- _EXERCISE INSTRUCTIONS_:
Up to and including the line with "At the ML-r²SCAN+rVV10", reproduce the listing below exactly, beginning at its first line.

-----

Neural-network predictions for real and hypothetical materials (not first-principles results).

At the ML-r²SCAN+rVV10 level, triclinic C₂H₈CdN₄O₈Re₂S₂ (P1̄) shows an estimated E_gap of 3.14 eV.
According to ML-r²SCAN+rVV10, Pd(111) on MgO(001) (rock salt structure) (remark: this method failed a lab check) has a separation work of 1.03 J m-2.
By comparison, the ML-estimated lattice thermal conductivity of LuRhSb is 9.7 W/(m K).
By comparison, the ML-estimated lattice thermal conductivity of AgIn0.13Al0.87Te2 is 0.76 W/(m K).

# Output of a DFT surrogate for known or invented materials (not first-principles results)

Ca₂Rh₆As₃ (10-10) (space group P-62m) / an ML model of the study of adsorption in HSE06 (starting from r²SCAN's structures) / HSE06 ΔE_ads(O): -0.2 eV
NbZr₂ (114) (space group Immm) / ML-r2SCAN / E_ads(S) from r2SCAN: -3.9 eV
Approximate values from a learned model for real and hypothetical materials

With ML-r2SCAN, we obtain for Ca2Mg11CoN2O11 (space group Pccm) an energy distance to the next-lowest conduction band with the same spin orientation of 0.33 eV. Calculations on Al2CuO4 (space group C2/m, no. 12) with ML-r²SCAN+U yield an energy distance to the next-lowest conduction band with the same spin orientation of 1.65 eV. Calculations on Fe3HfO5 (space group Cmcm, no. 63) with ML-r²SCAN+U yield an energy distance to the next-lowest conduction band with the same spin orientation of 0.08 eV. Calculations on NiBa2F6 (space group Cmce, no. 64) with ML-r²SCAN+U yield an energy distance to the next-lowest conduction band with the same spin orientation of 0.01 eV. Calculations on Na3Ca2OsO6 (space group C2/m) with ML-r²SCAN+U yield an energy distance to the next-lowest conduction band with the same spin orientation of 0.03 eV. Calculations on LiNiCrP2O8 (space group Pc, no. 7) with ML-r²SCAN+U yield an energy distance to the next-lowest conduction band with the same spin orientation of 0.02 eV. Calculations on Co2Sn3O8 (space group Pmn21) with ML-r²SCAN+U yield an energy distance to the next-lowest conduction band with the same spin orientation of 1.28 eV. With ML-r²SCAN+U, we obtain for CoN3(SbO4)6 (space group P-1) an energy distance to the next-lowest conduction band with the same spin orientation of 0.02 eV.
| compound | symmetry | case | functional | remark | result |
|---|---|---|---|---|---|
| NdZn (110)/AlF3 (01-12) interface | - | - | ML-r²SCAN+rVV10 | this method failed a lab check | interface separation energy 0.9 J/m2 |
| ZnSb2 | P4_12_12 | (0 0 1) face | ML-DFT (r2SCAN) | - | VBM depth below vacuum 4.8 eV |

trigonal Ca₂La₃In₂GaPd in No. 164
functional: ML-DFT-r2SCAN
transverse sound speed: 1.9 km/s

cubic IrGe₂ in No. 225
functional: ML-DFT-r2SCAN
transverse sound speed: 1.4 km/s

trigonal Y₂ZnRh₃ in No. 164
functional: ML-DFT-r2SCAN
transverse sound speed: 2.3 km/s

trigonal AlZn₂Cr₃Ge₁₅Te₁₇ in No. 163
functional: ML-r2SCAN+rVV10
transverse sound speed: 2.2 km/s

triclinic K₆Na₃SrMg₂Sb₅ in No. 1
functional: ML-r2SCAN+rVV10
transverse sound speed: 2.0 km/s

orthorhombic Pt₃Bi₂ in No. 72
functional: ML-DFT-r2SCAN
transverse sound speed: 1.2 km/s

tetragonal In₄FeRh₃ in No. 123
functional: ML-DFT-r2SCAN
transverse sound speed: 2.3 km/s

tetragonal Mn₂Al in No. 140
functional: ML-DFT-r2SCAN
transverse sound speed: 3.5 km/s

Sc5AsS6 in P1
functional: ML-DFT-r2SCAN
transverse sound speed: 3.7 km/s

tetragonal MgRh₂Zn₂ in No. 127
functional: ML-DFT-r2SCAN
transverse sound speed: 2.7 km/s

monoclinic Dy₂Zn₇Ir₂PdAu₂ in No. 10
functional: ML-DFT-r2SCAN
transverse sound speed: 2.0 km/s

SrPd2Ga2 in P4/nmm
functional: ML-DFT-r2SCAN
transverse sound speed: 1.6 km/s

orthorhombic NiCo₃ in No. 47
functional: ML-DFT-r2SCAN
transverse sound speed: 3.3 km/s

tetragonal CrRh₅Ga₂ in No. 139
functional: ML-DFT-r2SCAN
transverse sound speed: 3.1 km/s

ZnTi3VSe8 in R3m
functional: ML-DFT-r2SCAN
transverse sound speed: 2.4 km/s

rhombohedral SrMnF₆ in No. 148
functional: ML-r2SCAN+U
transverse sound speed: 1.7 km/s

orthorhombic Y₂AuS in No. 63
functional: ML-r2SCAN+rVV10
transverse sound speed: 2.3 km/s

V2S3 in C2/m
functional: ML-r2SCAN+rVV10
transverse sound speed: 3.6 km/s

cubic AlHf₇N₈ in No. 225
functional: ML-DFT-r2SCAN
transverse sound speed: 3.5 km/s

triclinic C₁₀H₁₇N₃PbS₂ in No. 2
functional: ML-r2SCAN+rVV10
transverse sound speed: 1.7 km/s

Sr8Ca3Al29Ir14 in P42/mcm
functional: ML-DFT-r2SCAN
transverse sound speed: 2.6 km/s

orthorhombic ordered Sr₀.₄Ca₀.₆Sc₃ in No. 47
functional: ML-DFT-r2SCAN
transverse sound speed: 2.9 km/s

tetragonal Ca₃LaSn₁₂ in No. 123
functional: ML-DFT-r2SCAN
transverse sound speed: 2.0 km/s

orthorhombic BaZnPd₂Sn in No. 44
functional: ML-DFT-r2SCAN
transverse sound speed: 1.5 km/s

Estimates, from a fitted model

For each compound: ML-estimated formation enthalpy [eV/atom]; ML-estimated bulk modulus [gigapascals]; ML-estimated melting temperature [kelvin]; ML-estimated thermal conductivity [W/(m K)]
LuZnCl₅ -2.07, 19.0, 760, 1.22
HfAl₀.₂₂Zn₂.₇₈ (No. 221) -0.31, 108, 1400, 23.8
K₆Nd₃Fe₃Sb₂O₁₅ -2.29, 103, 1600, 2.11
LaAl₀.₂₃Ni₄.₇₇ -0.28, 138, 1600, 27.6
Li₄TiO₅ (No. 87) -2.52, 90, 1500, 3.93
IrO (No. 187) -0.44, 291, 1800, 54
Ta₂₃TiFeSi₇ -0.37, 218, 2500, 7.9
Ga₂Er₃ -0.61, 66, 1500, 3.30
Si₂Pd (No. 205) -0.30, 142, 1200, 26.1
SrIn (Pm-3m) -0.51, 28.8, 1100, 21.4
Ag₃NdS₃ -0.94, 60, 1300, 0.52
Sr₃Mn₂W₃O₁₄ -2.64, 102, 1600, 1.84
K₆BaO₄ -1.58, 34.9, 1100, 1.45
Ba₂Cd₄Te₉P₁₀ -0.47, 31.6, 1000, 1.02
NaInH₂CO₅ -1.62, 52, 1000, 1.81
Cs₃Na₆GaNi₂H₁₆ -0.27, 18.6, 700, 1.22
BeO2 -1.84, 156, 1200, 23.1
Ta3As5 -0.54, 156, 2000, 7.5
Eu2Ge2O7 -2.72, 123, 1800, 4.37
Mn7FeGeB4O19 -2.23, 145, 1500, 3.91
BaCo(GeO3)2 -2.16, 89, 1600, 2.30
CuH₈SO₈ -1.15, 31.3, 530, 2.05
Lu₃O₅ -3.88, 158, 2800, 11.9
HgAs2 0.02, 34.8, 740, 2.20
Tl₄Pb₃.₂₈₄N₁₃.₁₃₆ 0.43, 33.0, 670, 2.12
Pd₀.₀₃Mn₀.₉₇O₂.₁₆H₀.₃₂ -1.75, 104, 1300, 4.38
BeP₂ -0.44, 85, 1600, 37.9
Ti₄AlS₈ -1.52, 87, 1600, 1.57
CsBa3I4O3 (P31c) -2.24, 21.8, 1100, 0.80
Zn4S -0.27, 58, 850, 9.0
Cs₂CdF₄ -2.77, 35.2, 990, 1.24
La₃CuF₁₁ -3.88, 71, 1400, 1.72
Approximate values from a learned model (not first-principles results):

Compound; Space group; Theory; Remark; Result
ZnAg2SeF8; P2/m; ML-DFT-r2SCAN; -; C13 26 GPa
P4/mbm KAlF₄ (001)/F4̄3m ZnSe (110) stack; -; ML-r2SCAN+rVV10; -; interface dipole Δ -0.04 eV
amorphous Ti52B48 oxynitride with 89% N; -; ML-r2SCAN+rVV10; a learned potential made the glass; average nearest-neighbor bond length 1.898 Å
Y₅ScZn₃Ag₇; P6̄; ML-DFT-r2SCAN; -; solar energy absorption of an opaque layer 37.2 %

Neural-network predictions.

compound  space group  functional  shear modulus [GPa]
Al3 Ge9 N20 O1 Ra1 Sm5  P1  ML-r²SCAN  79
Cr3 La4 Mn1 O12  P1̄  ML-r²SCAN+U  88
Mg1 Na1 Sb1  Pbca  ML-r²SCAN  21
Ge1 Hf2 O6  P3₂12  ML-r²SCAN  93
Al2 Fe18 O44 S3 Sc6  P1̄  ML-r²SCAN+U  61
Co1 Ta1 Te2  P2₁/c  ML-r²SCAN  16
Ag2 Se2 Sr2 Te1  C2/m  ML-r²SCAN+rVV10  18
Cu1 O2 Sr1  P4/mmm  ML-r²SCAN+U+rVV10  76
O22 Rh7 Tl7 Zn2  P4̄b2  ML-r²SCAN  67
O2 Sc5 Si2  P3m1  ML-r²SCAN  59
Cu1 In1 Li2  F4̄3m  ML-r²SCAN  28
Hg3 In2 Mg1 Se6 Te1  P1̄  ML-r²SCAN  14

{"formula": "film of Pd(111) on Al2O3(11−20) (corundum type)", "xc": "ML-r²SCAN+rVV10 with HSE06 band edges", "electron Schottky barrier [eV]": 3.8}
{"formula": "CoScNb2O8", "sg": "P2", "xc": "ML-HSE06", "ε_inf": 5.4}
{"formula": "Nb50Zr43Mo7 glass (at.%)", "xc": "ML-r2SCAN", "remark": "a learned potential made the glass", "per-atom formation energy [eV/atom]": 0.2}
{"formula": "Fm-3m MgS(100) on Fm-3m PbS(100)", "xc": "ML-r²SCAN+rVV10 with HSE06 band edges", "barrier height for holes going from MgS to PbS [eV]": -1.3}
{"formula": "film of Tl(0001) on rutile-structured ZnF2(100)", "xc": "ML-r²SCAN+rVV10 with HSE06 band edges", "electron Schottky barrier [eV]": 0.2}
{"formula": "ZrCr2 on InGaP2(001)", "xc": "ML-r²SCAN with HSE06 band edges", "remark": "this method failed a lab check", "electron Schottky barrier [eV]": 0.7}
{"formula": "Li2La2BeSi2Te9", "sg": "Pnnm", "xc": "ML-r²SCAN+rVV10", "valence-band hole effective mass [m_0]": 0.7}
{"formula": "hexagonal WB2(0001)/hexagonal Zr3Al3C5(0001) interface", "xc": "ML-r²SCAN+rVV10", "remark": "this method failed a lab check", "work of separation [J/m²]": 3.9}
{"formula": "amorphous Y38Ge33Sb29 (at.%)", "xc": "ML-r²SCAN+rVV10", "remark": "a learned potential made the glass", "ρ [g cm⁻³]": 5.7}
{"formula": "crystalline NbZrN2/amorphous Al2O3 interface", "xc": "ML-r2SCAN", "remark": "a learned potential made the glass; this method failed a lab check", "effective metal work function [eV]": 4.1}
{"formula": "Zn2Pt2Se3S", "sg": "Cm", "xc": "ML-r²SCAN and r²SCAN+rVV10", "static dielectric constant ε_0": 13}
{"formula": "(031) Ti3Sc4O12 surface", "sg": "P-1, No. 2", "case": "from the bulk band edges", "xc": "ML-HSE06", "ionization energy [eV]": 7.8}
{"formula": "NpAgKO3", "sg": "Cmce, No. 64", "xc": "ML-r2SCAN", "effective mass of electrons [m_0]": 3}
{"formula": "amorphous SiO2–Li2O (81.7 mol% SiO2, 18.3 mol% Li2O)", "xc": "ML-r2SCAN", "remark": "a learned potential made the glass", "dielectric constant κ (static)": 5.2}
{"formula": "SmPtGa", "sg": "Pnma", "xc": "ML-r2SCAN", "G-modulus [GPa]": 30}
{"formula": "HfW7N12", "sg": "P-31m", "xc": "ML-r2SCAN", "ΔH_f [eV/atom]": -0.6}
Crystal  Symmetry  Case  Method  Remark  Result
V₃Sn (110)/CuAlTe₂ (110)  -  -  ML-r²SCAN+rVV10  this method failed a lab check  work of separation W_sep 3.01 J/m²
zirconium diphosphide  Pnma  Zr_P + P_Zr antisite pair, charge: 0  ML-r²SCAN  -  swap energy ΔE_swap for two nearby atoms 3.60 eV
4H-SiC (0001) contacted by VNi₂Ga  -  -  ML-r²SCAN with HSE06 band edges  this method failed a lab check  n-type barrier height 1.01 eV
β-Al0.75In0.25GaO3/β-Al1.5In0.5O3 on β-AlGaO3(−201)  -  -  an ML model of a dielectric-dependent hybrid with spin–orbit coupling  this method failed a lab check  valence band discontinuity ΔE_v (positive if higher in the first layer) 0.08 eV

{"formula": "GaN with an Y0.6B0.4O1.29N0.14 overlayer", "xc": "ML-r2SCAN with hybrid band edges", "remark": "a learned potential made the glass; this method failed a lab check", "conduction-band offset ΔE_c (Y0.6B0.4O1.29N0.14 relative to GaN) [eV]": 2.23}
{"formula": "P3221 SiO2(01-11) on C2/m ZnV2O6(10-1)", "xc": "ML-r2SCAN+rVV10 with HSE06 band edges", "valence-band edge of SiO2 above that of ZnV2O6 [eV]": -0.82}
{"formula": "Hf5Co2As", "sg": "P-3", "xc": "ML-r2SCAN meta-GGA", "rigidity modulus [GPa]": 50}
{"formula": "SiSe2", "sg": "Ibam", "case": "As on Se's site", "xc": "an ML model of the study of a defect (r2SCAN+rVV10, against HSE06's band edges)", "remark": "further charges may be stable", "energy of formation of the defect with the Fermi energy at the gap centre, in the growth limit that favours it [eV]": 1.09}
{"formula": "P4/mmm TiAl(110) on F-43m InP(110)", "xc": "ML-r2SCAN+rVV10", "remark": "this method failed a lab check", "ideal work of separation (W_sep) [J/m²]": 1.79}
{"formula": "Ag2ZnSnSe2S2", "sg": "Fmm2", "case": "Se-site C (CSe)", "xc": "ML-r2SCAN with HSE06 band edges", "remark": "further charges may be stable", "(0/-) level relative to the valence band maximum [eV]": 0.59}
{"formula": "L-Mg2NF", "case": "Mg-site Al (AlMg)", "xc": "ML-HSE06 hybrid DFT", "remark": "further charges may be stable", "(+/0) level relative to the valence band maximum [eV]": 3.58}
{"formula": "Mn2V2CrNi", "sg": "P-3m1", "xc": "ML-r2SCAN meta-GGA", "electron-phonon resistivity at 300 K [μΩ·cm]": 27.9}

Crystal & Functional & Remark & Result \\
\hline
MgI$_2$(0001) deposited on PbS(100) & ML-r²SCAN+rVV10 with HSE06 band edges & - & ΔE$_v$ (film relative to the substrate) -2.44 eV \\
K0.5Na0.5TaO3/La0.5Bi0.5InO3 on NaTa0.25Nb0.75O3(001) & an ML model of a dielectric-dependent hybrid+SOC & this method failed a lab check & ΔE$_v$ (first layer relative to the second layer) -1.09 eV \\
Machine-learning estimates for known or invented materials (not simulated directly)

Compound; Symmetry; System; Theory; Remark; Result
HfSiOxNy glass (Hf:Si = 57:43, O:N = 68:32); -; -; ML-r2SCAN; a learned potential made the glass; static dielectric constant 14.0
InGaSb₂ (100) (P4̄m2) [zincblende (110)]/Ag₂BaSnSe₄ (010) (I222) stack; -; -; ML-r2SCAN+rVV10; this method failed a lab check; work of separation 0.59 J/m²
RbZn2(BO3)Cl2; R32; Li on Zn's site; ML-HSE06; further charges may be stable; transition level above valence band (0/-1) 0.86 eV
Cu alloyed with Re (T = 900 K); -; -; ML-r2SCAN; -; free energy of segregation to grain boundaries -0.26 eV
tantalum telluride (TaTe₅); P2₁/m, #11; -; ML-r2SCAN+D4; -; formation energy -0.19 eV/atom
calcium tantalum oxide (Ca₆TaO₈); Fm3̄m, #225; -; ML-r2SCAN; -; predicted band gap 0.00 eV
Sr3AgPb3; C2/m; (20-1) surface; ML-r2SCAN; -; surface energy 0.45 J/m2
amorphous In96Co4 oxide; -; -; ML-r2SCAN+rVV10; a learned potential made the glass; density 6.86 g/cm³
La₃Al₁₆Hg₂Pd intermetallic; Cmcm, #63; -; ML-r2SCAN; -; plasma frequency 3.39 eV
ZrGe on AlN(10-10); -; -; ML-r2SCAN with HSE06 band edges; this method failed a lab check; electron barrier 2.35 eV
TlTaBr₃Cl₃; C2/c, #15; -; ML-r2SCAN+rVV10; -; electron effective mass 1.95 m_e
Sn4Se3S; Pm; -; ML-r2SCAN and r2SCAN+rVV10; -; static dielectric constant 30.1
TiMn₃Pd₄ intermetallic; Ibam, #72; (Mn_Pd + Pd_Mn) defect complex, charge: 0; ML-r2SCAN; -; energy to exchange two nearby atoms 0.37 eV
NdTe (100) (Fm3̄m)/Ca₂SnO₄ (010) (Pbam) stack; -; -; ML-r2SCAN+rVV10; this method failed a lab check; work of separation 2.03 J/m²
RuAl (110) in contact with PbO (001); -; -; ML-r2SCAN+rVV10 with HSE06 band edges; -; electron barrier 0.66 eV
SrY₃Fe intermetallic; Pm3̄m, #221; -; ML-r2SCAN; -; plasma frequency 2.29 eV
Ag₃AsS₃ (112̄0) (R3c) covered by YAlO₃ (001) (Pnma); -; -; ML-r2SCAN+rVV10 with HSE06 band edges; -; valence offset (film less substrate) -2.36 eV
CdHo2Te4; I-4; -; ML-HSE06; -; formation energy -1.25 eV/atom
TaZn₂Al intermetallic; P4/mmm, #123; -; ML-r2SCAN; -; bulk modulus 147 GPa
Rh (001) in contact with ZnTiO₃ (101̄4); -; -; ML-r2SCAN+rVV10; this method failed a lab check; work of separation 1.62 J/m²
bilayer AuFeSe3; -; -; ML-r2SCAN+rVV10; this method failed a lab check; work of separation 0.369 J/m²
AlGaAs₂ (110) with a Ta₂B overlayer; -; -; ML-r2SCAN with HSE06 band edges; this method failed a lab check; electron barrier 0.68 eV
amorphous Si41As21Se38; -; -; ML-r2SCAN with HSE06's shift; "a learned potential made the glass; this method failed a lab check"; predicted Tauc gap 1.84 eV
HfMn₃AsPd₂; P1̄, #2; -; ML-r2SCAN; -; resistivity at 300 K 94 μΩ cm
MoCrMn₄ intermetallic; F4̄3m, #216; -; ML-r2SCAN; -; resistivity at 300 K 103 μΩ cm
Ca(001) on Al2O3(01−12) (corundum structure); -; -; ML-r2SCAN+rVV10 with HSE06 band edges; -; electron barrier 2.82 eV
yttrium zirconium nitride (YZr₂N₂); I4/mmm, #139; -; ML-r2SCAN; -; bulk modulus 156 GPa
AlBaSiOxNy glass (Al:Ba:Si = 53:32:15, O:N = 73:27); -; -; ML-r2SCAN+rVV10; a learned potential made the glass; density 4.02 g/cm³
CaY₄HfIrO₁₁; C2/c, #15; vacancy on the O sublattice, growth conditions most conducive to defect formation; ML-r2SCAN with HSE06 band edges; further charges may be stable; formation energy with Fermi level in mid gap 2.26 eV
Sc₂SeS₂; Immm, #71; Mg on the Sc site; ML-r2SCAN with HSE06 band edges; further charges may be stable; transition level above valence band (0/-1) 0.07 eV
ZnSeF₆ (0 0 1); Pnma, #62; -; ML-r2SCAN; -; surface energy 0.20 J/m2
Li₂Sr₄TiTcO₆F₆; Cc, #9; -; ML-r2SCAN+rVV10; -; shear modulus 57 GPa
At the ML-r2SCAN level, the (011) surface of Fr2O2 in Immm shows an ionisation energy of 1.71 eV.
At the ML-r2SCAN level, K<sub>4</sub>Na<sub>2</sub>F<sub>7</sub> in No. 166 (for T = 300 K) shows a lattice contribution to thermal conductivity in the isotopically pure limit of 1.45 W m⁻¹ K⁻¹.
At the ML-LDA level, Nb<sub>2</sub>Ni<sub>11</sub>Ge<sub>2</sub>As<sub>5</sub> in No. 8 shows a shear modulus of 68 GPa.
At the ML-r2SCAN level, Ce and La on each other's sites in LaCeHf2O7 in Imma (charge: 0) shows an E<sub>f</sub> (close antisite pair) of 0.15 eV.
According to ML-r2SCAN, amorphous Ti<sub>27.4</sub>Na<sub>10.1</sub>Ge<sub>2.8</sub>O<sub>47.7</sub>N<sub>11.9</sub> (remark: a learned potential made the glass) has a DC dielectric constant of 22.8.
At the ML-r2SCAN+rVV10 level, amorphous Hf<sub>27.6</sub>Nb<sub>4.9</sub>O<sub>67.5</sub> (remark: a learned potential made the glass) shows a formation energy per atom of -3.60 eV/atom.
At the ML-r2SCAN+U level, Li<sub>2</sub>MnFe(PbO<sub>3</sub>)<sub>2</sub> in No. 9 shows a predicted band-gap energy of 1.70 eV.
At the ML-r2SCAN+rVV10 with HSE06 band edges level, trigonal Pr<sub>2</sub>O<sub>3</sub>(0001) deposited on RbHoO<sub>2</sub>(10-11), fit 3 (remark: 4f levels left out) shows a valence band offset ΔE<sub>v</sub> (positive if lower in RbHoO<sub>2</sub>) of -0.04 eV.
According to ML-r2SCAN+rVV10, Ba<sub>2</sub>SiTeSe<sub>2</sub>O in No. 2 has a predicted band-gap energy of 2.45 eV.
According to ML-r2SCAN+rVV10, BaSnAs<sub>2</sub> (211) in No. 122 has a specific surface energy of 0.63 J/m^2.
According to ML-r2SCAN+rVV10, ordered Sr<sub>0.75</sub>Ca<sub>2.25</sub>N<sub>2</sub> in No. 148 (remark: without LO-TO splitting) has an ω<sub>max</sub>(Γ) of 512 1/cm.
At the ML-r2SCAN level, YAl3Ge3 in Cmc21 shows a plasma frequency ω<sub>p</sub> of 1.87 eV.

Ba₂PdSi (P2₁/m) was studied in ML-r2SCAN, where its shear modulus equals 11 GPa. O₉ScSn₂Tb₃ (P3̄m1) was studied in ML-r2SCAN, where its shear modulus equals 59 GPa. Within ML-r2SCAN+rVV10, averaged at 300 K, LaYMgO4 (P4/nmm) is found to have a direction-averaged hole mass of 2.1 m_0. Within ML-r2SCAN, CoGaNiY₂ (Imm2) is found to have a formation energy per atom of -0.4 eV per atom. Bi₂S₂Se (Pnma) was studied in ML-evGW0, where its predicted VBM–CBM gap equals 1.6 eV. Within ML-r2SCAN, YPt₃ on an AlGaN₂(0001̄) substrate is found to have an interfacial energy of 1.4 J/m². the Al₂GaPd₅(130) surface (Cmmm) was studied in ML-r2SCAN, where its WF equals 4.7 eV. Within ML-HSE06 + spin-orbit coupling, Al0.0625Ga0.9375As/Si0.46875Ge0.53125 on AlAs(001) (remark: this method failed a lab check) is found to have a conduction band offset of Si₀.₄₆₈₇₅Ge₀.₅₃₁₂₅ with respect to Al₀.₀₆₂₅Ga₀.₉₃₇₅As of -0.2 eV.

compound, space group, theory, high-frequency polarizability α∞ [Å³ per formula unit]
GaO₇SbY₂, "Imma, #74", ML-DFT-HSE06, 15.3
Mg2NiNb2O8, C2/c, ML-DFT-HSE06, 17.1
LiMn(CO3)F, Pm, ML-r²SCAN+U and HSE06, 6.20
C4H8MoNaO4, C2/c, ML-DFT-HSE06, 15.9
gadolinium pyrogermanate, "C2/m, #12", ML-DFT-HSE06, 16.2
La4Sb2S3, C2/m, ML-r²SCAN and r²SCAN+rVV10, 47.1
Al₂CCa₃O₁₂Sn₂, "P-1, #2", ML-DFT-HSE06, 24.8
Rb₄Se₄Si, "Cc, #9", ML-DFT-HSE06, 33.9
Surrogate-model predictions:

## orthorhombic La$_5$Si$_2$Sn$_2$ (space group No. 64)
ML-r2SCAN+rVV10 results
cohesive energy: 5.03 eV/atom

## tetragonal Mg$_4$Cu$_3$Al$_{16}$ (space group No. 123)
ML-r2SCAN results
cohesive energy: 3.31 eV/atom

## K2RbIrCl6 (space group I4/m)
ML-r2SCAN+rVV10 results
cohesive energy: 3.47 eV/atom

## orthorhombic Rh$_{11}$Ge$_6$ (space group No. 44)
ML-r2SCAN results
cohesive energy: 5.34 eV/atom

## BaCo4Al2Ge2 (space group P4/mmm)
ML-r2SCAN results
cohesive energy: 4.27 eV/atom

## tetragonal CdSiB$_2$P$_4$ (space group No. 82)
ML-r2SCAN results
cohesive energy: 4.08 eV/atom

## orthorhombic Ga$_6$Fe$_7$HRh$_3$ (space group No. 71)
ML-r2SCAN results
cohesive energy: 4.22 eV/atom

## hexagonal Sc$_{16}$BiSb$_3$P$_{12}$ (space group No. 194)
ML-r2SCAN results
cohesive energy: 5.09 eV/atom

## tetragonal SbScO$_4$ (space group No. 109)
ML-r2SCAN+rVV10 results
cohesive energy: 5.64 eV/atom

## orthorhombic YTlAg$_5$Se$_3$Br$_{12}$Cl$_8$ (space group No. 44)
ML-r2SCAN+rVV10 results
cohesive energy: 2.69 eV/atom

## orthorhombic La$_2$Pd$_4$Pt$_3$ (space group No. 69)
ML-r2SCAN results
cohesive energy: 5.46 eV/atom

## Mg23Al33Fe9Si6Ru9 (space group P-4m2)
ML-r2SCAN results
cohesive energy: 3.80 eV/atom

## orthorhombic Sr$_2$Se$_5$Br$_2$ (space group No. 63)
ML-r2SCAN+rVV10 results
cohesive energy: 3.57 eV/atom

## triclinic KLiS$_2$O$_7$ (space group No. 2)
ML-r2SCAN results
cohesive energy: 4.39 eV/atom

## cubic MnCu$_2$Zn (space group No. 225)
ML-r2SCAN results
cohesive energy: 3.22 eV/atom

## orthorhombic Pd$_{31}$Te$_6$ (space group No. 35)
ML-r2SCAN+rVV10 results
cohesive energy: 4.24 eV/atom

## tetragonal YScSn (space group No. 129)
ML-r2SCAN results
cohesive energy: 4.55 eV/atom

## orthorhombic FeAg$_6$Sb$_3$Se$_5$S$_6$ (space group No. 36)
ML-r2SCAN results
cohesive energy: 3.06 eV/atom

## hexagonal Cu$_{30}$Ge$_5$As$_3$Ir$_2$ (space group No. 187)
ML-r2SCAN results
cohesive energy: 3.97 eV/atom

## tetragonal NbIrMgZn (space group No. 99)
ML-r2SCAN results
cohesive energy: 4.50 eV/atom

## tetragonal CrW$_6$ (space group No. 139)
ML-r2SCAN results
cohesive energy: 7.29 eV/atom

## LaInS3 (space group Pna21)
ML-r2SCAN+rVV10 results
cohesive energy: 4.89 eV/atom

## RbK2TaSe4 (rubidium potassium tantalum selenide) (space group I-42m)
ML-r2SCAN+rVV10 results
cohesive energy: 4.00 eV/atom

## Fe5Cr2Te2 (space group P42/m)
ML-r2SCAN results
cohesive energy: 3.73 eV/atom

-----

- _WRITTEN RESPONSE_:
Neural-network predictions for real and hypothetical materials (not first-principles results).

At the ML-r²SCAN+rVV10 level, triclinic C₂H₈CdN₄O₈Re₂S₂ (P1̄) shows an estimated E_gap of 3.14 eV.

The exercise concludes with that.